[TO DO] How many of the lines below include "associative"? Give the number and no other words.

[GIVEN DATA]
--- --- ---

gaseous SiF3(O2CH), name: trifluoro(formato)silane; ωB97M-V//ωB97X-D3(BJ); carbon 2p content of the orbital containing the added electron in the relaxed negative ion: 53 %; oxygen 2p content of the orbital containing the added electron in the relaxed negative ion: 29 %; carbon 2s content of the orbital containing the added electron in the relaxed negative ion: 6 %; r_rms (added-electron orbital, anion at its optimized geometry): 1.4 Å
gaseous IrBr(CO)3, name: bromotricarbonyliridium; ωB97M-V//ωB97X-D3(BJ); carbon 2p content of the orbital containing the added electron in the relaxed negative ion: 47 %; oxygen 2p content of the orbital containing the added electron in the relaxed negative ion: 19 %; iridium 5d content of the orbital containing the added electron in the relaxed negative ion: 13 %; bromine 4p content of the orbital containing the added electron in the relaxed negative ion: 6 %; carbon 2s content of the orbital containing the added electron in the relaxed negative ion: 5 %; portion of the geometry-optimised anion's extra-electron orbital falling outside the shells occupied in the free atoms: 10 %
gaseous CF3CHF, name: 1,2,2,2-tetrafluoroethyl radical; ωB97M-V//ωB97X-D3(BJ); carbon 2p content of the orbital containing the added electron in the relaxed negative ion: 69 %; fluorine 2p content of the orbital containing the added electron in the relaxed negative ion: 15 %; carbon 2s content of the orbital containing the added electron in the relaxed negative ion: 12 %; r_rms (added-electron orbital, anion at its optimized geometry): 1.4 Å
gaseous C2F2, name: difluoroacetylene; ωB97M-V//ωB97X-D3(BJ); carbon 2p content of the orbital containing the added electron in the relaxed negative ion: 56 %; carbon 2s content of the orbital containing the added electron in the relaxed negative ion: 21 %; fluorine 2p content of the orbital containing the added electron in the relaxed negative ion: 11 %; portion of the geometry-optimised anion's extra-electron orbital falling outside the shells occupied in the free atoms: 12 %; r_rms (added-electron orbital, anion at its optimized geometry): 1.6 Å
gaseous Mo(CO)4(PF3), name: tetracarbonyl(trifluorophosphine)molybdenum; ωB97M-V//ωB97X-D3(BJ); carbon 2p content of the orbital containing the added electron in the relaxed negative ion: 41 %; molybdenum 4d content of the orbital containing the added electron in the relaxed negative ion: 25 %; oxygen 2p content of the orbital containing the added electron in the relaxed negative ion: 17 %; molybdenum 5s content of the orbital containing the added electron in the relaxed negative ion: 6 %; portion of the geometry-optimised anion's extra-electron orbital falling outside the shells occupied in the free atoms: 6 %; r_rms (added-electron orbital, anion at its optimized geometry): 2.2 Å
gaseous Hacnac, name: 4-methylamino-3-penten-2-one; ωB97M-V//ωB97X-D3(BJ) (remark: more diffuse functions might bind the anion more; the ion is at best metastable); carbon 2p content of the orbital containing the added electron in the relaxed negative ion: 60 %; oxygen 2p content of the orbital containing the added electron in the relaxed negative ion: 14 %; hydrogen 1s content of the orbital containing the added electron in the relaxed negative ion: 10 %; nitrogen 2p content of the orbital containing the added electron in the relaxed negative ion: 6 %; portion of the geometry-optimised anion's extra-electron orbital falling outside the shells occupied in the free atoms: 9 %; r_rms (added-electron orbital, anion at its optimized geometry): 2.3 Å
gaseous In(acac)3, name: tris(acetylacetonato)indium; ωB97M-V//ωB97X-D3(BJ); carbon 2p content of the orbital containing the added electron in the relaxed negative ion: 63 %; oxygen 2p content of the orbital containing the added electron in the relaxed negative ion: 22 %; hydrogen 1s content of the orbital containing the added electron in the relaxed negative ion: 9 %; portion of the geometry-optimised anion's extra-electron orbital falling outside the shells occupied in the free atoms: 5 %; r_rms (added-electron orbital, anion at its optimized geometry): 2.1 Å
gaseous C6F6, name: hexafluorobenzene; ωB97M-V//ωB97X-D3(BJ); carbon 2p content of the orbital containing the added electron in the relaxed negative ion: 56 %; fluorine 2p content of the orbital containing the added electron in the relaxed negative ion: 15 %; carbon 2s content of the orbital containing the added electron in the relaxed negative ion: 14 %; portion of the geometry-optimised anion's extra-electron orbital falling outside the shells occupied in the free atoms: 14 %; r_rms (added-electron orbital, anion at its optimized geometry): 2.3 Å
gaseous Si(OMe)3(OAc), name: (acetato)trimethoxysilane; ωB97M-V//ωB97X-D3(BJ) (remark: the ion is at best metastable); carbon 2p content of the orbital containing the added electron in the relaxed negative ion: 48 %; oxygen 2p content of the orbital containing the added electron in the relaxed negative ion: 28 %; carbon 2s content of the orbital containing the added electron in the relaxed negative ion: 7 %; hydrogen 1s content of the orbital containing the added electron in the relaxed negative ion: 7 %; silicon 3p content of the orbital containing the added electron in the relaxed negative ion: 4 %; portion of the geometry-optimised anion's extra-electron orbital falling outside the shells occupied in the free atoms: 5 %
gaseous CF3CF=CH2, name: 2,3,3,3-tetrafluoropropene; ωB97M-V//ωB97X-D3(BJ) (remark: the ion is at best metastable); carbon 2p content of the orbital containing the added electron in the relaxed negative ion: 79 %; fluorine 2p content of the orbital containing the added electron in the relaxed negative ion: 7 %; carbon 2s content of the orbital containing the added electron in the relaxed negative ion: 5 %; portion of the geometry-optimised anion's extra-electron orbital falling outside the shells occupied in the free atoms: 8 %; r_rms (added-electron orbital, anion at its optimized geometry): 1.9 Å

--- --- ---

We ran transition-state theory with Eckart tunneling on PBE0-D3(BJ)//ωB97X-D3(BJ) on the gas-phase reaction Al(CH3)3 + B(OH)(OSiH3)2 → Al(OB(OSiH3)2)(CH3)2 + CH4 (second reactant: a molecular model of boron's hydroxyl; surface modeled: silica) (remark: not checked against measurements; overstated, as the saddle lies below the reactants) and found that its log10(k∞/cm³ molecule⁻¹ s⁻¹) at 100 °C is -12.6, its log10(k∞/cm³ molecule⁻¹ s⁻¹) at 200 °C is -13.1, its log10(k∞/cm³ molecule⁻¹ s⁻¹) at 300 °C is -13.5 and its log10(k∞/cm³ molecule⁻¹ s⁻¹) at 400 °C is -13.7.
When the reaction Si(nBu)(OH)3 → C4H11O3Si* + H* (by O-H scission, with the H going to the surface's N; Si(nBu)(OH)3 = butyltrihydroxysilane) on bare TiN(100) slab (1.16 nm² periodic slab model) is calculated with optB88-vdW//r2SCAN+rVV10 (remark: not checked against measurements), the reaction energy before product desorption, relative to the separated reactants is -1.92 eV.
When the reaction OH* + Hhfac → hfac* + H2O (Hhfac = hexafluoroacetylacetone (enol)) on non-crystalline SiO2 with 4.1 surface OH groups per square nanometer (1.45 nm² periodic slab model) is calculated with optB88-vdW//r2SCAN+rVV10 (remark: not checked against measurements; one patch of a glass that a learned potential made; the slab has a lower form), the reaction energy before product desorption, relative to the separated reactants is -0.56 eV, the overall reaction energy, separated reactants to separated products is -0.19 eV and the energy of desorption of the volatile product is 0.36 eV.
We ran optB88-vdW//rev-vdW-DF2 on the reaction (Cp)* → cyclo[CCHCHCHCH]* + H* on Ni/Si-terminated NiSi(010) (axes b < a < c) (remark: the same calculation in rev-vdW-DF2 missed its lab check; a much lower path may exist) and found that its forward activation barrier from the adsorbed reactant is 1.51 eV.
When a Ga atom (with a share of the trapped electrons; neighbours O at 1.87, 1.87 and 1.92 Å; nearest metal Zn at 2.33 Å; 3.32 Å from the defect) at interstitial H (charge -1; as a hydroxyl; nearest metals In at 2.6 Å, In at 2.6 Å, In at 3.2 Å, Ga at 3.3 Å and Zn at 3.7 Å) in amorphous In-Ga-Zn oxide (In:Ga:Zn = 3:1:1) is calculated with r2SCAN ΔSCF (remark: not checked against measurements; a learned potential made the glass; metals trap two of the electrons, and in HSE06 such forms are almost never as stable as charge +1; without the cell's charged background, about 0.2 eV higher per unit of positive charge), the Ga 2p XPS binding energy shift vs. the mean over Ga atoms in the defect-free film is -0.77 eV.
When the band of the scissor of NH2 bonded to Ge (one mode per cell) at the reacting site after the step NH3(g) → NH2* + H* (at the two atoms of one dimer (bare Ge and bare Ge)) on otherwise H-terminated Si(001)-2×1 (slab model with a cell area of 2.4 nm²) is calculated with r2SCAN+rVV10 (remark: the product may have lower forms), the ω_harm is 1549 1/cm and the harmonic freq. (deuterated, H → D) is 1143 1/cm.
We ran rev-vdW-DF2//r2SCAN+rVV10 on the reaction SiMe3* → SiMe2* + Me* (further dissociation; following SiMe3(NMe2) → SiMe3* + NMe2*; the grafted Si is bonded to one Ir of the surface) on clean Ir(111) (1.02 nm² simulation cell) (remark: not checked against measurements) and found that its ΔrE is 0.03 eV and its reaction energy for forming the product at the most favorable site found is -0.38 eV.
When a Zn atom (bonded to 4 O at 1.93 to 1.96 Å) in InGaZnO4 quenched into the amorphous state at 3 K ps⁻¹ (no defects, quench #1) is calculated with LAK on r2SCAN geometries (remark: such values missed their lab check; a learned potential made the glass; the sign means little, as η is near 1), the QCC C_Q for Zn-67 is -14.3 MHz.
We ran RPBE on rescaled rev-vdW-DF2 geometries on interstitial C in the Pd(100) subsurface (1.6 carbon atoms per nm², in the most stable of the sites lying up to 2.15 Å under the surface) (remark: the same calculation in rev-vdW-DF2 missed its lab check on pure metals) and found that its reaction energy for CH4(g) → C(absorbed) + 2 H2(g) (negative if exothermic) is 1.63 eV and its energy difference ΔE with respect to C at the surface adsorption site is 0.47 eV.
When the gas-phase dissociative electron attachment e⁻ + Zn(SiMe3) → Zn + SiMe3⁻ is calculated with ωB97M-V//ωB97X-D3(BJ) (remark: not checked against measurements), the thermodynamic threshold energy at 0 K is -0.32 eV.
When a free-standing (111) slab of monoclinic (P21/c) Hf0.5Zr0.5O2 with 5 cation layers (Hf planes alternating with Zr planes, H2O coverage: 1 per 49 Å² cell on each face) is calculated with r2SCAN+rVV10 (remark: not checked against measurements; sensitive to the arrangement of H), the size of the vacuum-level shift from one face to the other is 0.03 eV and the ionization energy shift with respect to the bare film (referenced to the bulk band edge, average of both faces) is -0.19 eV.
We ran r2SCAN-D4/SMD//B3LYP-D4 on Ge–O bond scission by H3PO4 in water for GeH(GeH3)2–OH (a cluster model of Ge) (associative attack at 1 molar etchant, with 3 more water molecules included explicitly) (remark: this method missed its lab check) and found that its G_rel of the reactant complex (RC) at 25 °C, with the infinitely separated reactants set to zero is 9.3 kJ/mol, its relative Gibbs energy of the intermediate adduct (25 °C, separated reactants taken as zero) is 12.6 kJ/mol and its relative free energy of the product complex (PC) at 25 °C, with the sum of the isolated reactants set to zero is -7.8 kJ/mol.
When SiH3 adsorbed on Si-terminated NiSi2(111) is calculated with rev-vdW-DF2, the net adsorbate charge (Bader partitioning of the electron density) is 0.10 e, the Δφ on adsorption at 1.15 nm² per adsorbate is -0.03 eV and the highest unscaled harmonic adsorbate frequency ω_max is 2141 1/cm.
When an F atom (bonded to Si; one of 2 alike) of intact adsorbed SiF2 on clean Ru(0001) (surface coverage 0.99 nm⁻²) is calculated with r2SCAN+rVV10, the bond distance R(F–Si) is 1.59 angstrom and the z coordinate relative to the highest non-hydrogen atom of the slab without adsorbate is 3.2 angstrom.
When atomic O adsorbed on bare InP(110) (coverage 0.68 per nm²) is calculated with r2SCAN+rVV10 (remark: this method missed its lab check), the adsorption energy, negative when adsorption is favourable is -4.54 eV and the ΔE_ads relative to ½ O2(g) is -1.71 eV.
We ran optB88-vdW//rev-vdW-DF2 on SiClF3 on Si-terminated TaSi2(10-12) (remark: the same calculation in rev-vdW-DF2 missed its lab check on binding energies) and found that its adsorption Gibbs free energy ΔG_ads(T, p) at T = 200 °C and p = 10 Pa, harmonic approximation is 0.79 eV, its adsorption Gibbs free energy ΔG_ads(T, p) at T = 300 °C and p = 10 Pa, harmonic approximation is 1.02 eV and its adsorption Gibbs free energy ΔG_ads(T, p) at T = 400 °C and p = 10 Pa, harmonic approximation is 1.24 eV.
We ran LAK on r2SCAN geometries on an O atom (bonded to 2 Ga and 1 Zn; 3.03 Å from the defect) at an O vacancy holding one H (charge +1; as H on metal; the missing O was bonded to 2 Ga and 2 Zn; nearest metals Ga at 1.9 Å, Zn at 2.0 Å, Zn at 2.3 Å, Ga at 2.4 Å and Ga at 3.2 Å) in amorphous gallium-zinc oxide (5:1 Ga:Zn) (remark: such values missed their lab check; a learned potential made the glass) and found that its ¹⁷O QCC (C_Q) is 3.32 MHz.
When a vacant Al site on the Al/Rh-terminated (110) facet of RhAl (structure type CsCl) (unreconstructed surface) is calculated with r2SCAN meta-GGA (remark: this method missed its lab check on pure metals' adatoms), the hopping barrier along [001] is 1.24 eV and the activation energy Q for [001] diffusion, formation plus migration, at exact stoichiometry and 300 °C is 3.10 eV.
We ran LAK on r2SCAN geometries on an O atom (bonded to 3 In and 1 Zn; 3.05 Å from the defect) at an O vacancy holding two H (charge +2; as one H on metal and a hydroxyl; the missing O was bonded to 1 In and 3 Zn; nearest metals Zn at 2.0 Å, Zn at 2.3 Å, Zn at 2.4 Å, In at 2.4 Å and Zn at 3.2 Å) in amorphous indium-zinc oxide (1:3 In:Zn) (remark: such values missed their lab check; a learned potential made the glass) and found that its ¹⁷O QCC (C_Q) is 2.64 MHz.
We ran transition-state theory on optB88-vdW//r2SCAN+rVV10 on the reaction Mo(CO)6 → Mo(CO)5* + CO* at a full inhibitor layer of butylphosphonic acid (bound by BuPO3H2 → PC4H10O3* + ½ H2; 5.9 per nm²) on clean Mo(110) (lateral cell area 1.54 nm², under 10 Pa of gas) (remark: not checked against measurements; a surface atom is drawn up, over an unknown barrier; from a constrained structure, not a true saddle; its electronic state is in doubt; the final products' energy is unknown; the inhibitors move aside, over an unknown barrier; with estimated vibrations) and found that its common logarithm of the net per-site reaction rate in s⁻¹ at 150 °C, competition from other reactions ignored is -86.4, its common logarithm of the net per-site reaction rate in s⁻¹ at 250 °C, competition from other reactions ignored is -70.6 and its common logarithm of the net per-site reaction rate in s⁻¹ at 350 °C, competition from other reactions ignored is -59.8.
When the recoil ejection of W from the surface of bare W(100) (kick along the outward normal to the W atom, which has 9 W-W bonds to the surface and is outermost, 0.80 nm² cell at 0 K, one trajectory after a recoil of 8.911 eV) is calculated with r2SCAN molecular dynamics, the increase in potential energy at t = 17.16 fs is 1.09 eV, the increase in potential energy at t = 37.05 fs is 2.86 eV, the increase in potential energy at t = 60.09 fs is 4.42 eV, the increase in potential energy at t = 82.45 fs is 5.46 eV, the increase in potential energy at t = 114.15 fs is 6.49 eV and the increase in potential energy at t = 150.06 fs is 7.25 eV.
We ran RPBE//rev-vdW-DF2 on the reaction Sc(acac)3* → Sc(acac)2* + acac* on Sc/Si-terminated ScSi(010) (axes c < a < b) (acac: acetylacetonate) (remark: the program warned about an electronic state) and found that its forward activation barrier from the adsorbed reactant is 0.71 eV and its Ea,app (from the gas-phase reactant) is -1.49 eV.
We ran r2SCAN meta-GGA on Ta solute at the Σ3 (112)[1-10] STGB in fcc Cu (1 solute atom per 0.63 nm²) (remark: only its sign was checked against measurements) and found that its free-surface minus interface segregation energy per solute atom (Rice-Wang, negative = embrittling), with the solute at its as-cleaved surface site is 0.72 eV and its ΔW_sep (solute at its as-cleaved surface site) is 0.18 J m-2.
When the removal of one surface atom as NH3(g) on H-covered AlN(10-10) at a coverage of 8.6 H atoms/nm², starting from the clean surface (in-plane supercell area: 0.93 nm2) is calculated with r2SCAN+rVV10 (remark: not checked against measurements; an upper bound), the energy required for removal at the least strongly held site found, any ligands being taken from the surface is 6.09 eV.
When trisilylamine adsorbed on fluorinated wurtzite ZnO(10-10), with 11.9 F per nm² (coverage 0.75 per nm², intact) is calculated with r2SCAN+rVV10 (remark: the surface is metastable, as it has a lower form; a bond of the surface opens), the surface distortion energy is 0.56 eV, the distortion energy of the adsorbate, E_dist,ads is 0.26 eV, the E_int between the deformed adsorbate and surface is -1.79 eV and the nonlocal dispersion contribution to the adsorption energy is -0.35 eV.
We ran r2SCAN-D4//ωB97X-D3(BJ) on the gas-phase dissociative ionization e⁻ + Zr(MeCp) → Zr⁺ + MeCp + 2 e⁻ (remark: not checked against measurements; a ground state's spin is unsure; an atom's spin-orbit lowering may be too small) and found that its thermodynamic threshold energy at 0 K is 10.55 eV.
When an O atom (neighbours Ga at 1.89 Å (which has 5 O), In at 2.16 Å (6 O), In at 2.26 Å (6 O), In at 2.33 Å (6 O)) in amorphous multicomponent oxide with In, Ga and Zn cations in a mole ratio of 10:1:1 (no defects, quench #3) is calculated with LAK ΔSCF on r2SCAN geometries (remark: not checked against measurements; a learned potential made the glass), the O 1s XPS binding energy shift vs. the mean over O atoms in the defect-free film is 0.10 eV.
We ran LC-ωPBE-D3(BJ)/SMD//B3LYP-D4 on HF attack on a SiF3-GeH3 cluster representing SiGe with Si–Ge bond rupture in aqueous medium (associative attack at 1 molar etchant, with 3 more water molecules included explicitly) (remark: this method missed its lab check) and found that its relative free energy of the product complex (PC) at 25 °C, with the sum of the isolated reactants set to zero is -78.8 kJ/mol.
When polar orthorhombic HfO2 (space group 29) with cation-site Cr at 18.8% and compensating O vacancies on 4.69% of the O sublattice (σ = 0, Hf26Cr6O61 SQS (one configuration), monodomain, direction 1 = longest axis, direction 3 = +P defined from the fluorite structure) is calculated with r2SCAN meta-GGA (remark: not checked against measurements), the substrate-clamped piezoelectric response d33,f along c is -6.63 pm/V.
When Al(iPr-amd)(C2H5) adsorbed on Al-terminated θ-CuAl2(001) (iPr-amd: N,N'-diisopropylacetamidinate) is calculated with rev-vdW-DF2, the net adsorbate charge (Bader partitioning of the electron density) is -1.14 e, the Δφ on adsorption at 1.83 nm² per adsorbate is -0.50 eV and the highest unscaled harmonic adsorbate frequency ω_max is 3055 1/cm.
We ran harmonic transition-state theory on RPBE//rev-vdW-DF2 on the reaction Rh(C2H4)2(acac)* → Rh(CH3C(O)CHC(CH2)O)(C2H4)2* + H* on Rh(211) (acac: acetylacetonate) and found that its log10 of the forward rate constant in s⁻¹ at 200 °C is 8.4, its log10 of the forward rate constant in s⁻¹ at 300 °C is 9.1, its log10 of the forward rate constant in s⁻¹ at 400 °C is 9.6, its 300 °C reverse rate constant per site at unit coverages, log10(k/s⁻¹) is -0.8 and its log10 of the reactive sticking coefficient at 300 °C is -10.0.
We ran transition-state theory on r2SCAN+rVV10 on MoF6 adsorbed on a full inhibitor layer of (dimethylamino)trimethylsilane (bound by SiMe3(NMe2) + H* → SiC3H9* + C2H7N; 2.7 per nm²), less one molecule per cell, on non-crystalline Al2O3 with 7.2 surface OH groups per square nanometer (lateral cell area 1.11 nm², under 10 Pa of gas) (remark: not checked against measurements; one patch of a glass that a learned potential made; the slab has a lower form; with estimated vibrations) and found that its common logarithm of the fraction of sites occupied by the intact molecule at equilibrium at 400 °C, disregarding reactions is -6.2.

--- --- ---

[EXPECTED ANSWER] 2